Exact copies of all the lines below are required.

[Recorded information]
=== Section Start ===
Compound, Space group, Method, Formation energy [eV/atom]
BaIr2In8, "C2/m, No. 12", DFT-r2SCAN, -0.3
PdSi64, R-3m, DFT-r2SCAN, 0.0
=== Section End ===
[Worked solution]
Compound, Space group, Method, Formation energy [eV/atom]
BaIr2In8, "C2/m, No. 12", DFT-r2SCAN, -0.3
PdSi64, R-3m, DFT-r2SCAN, 0.0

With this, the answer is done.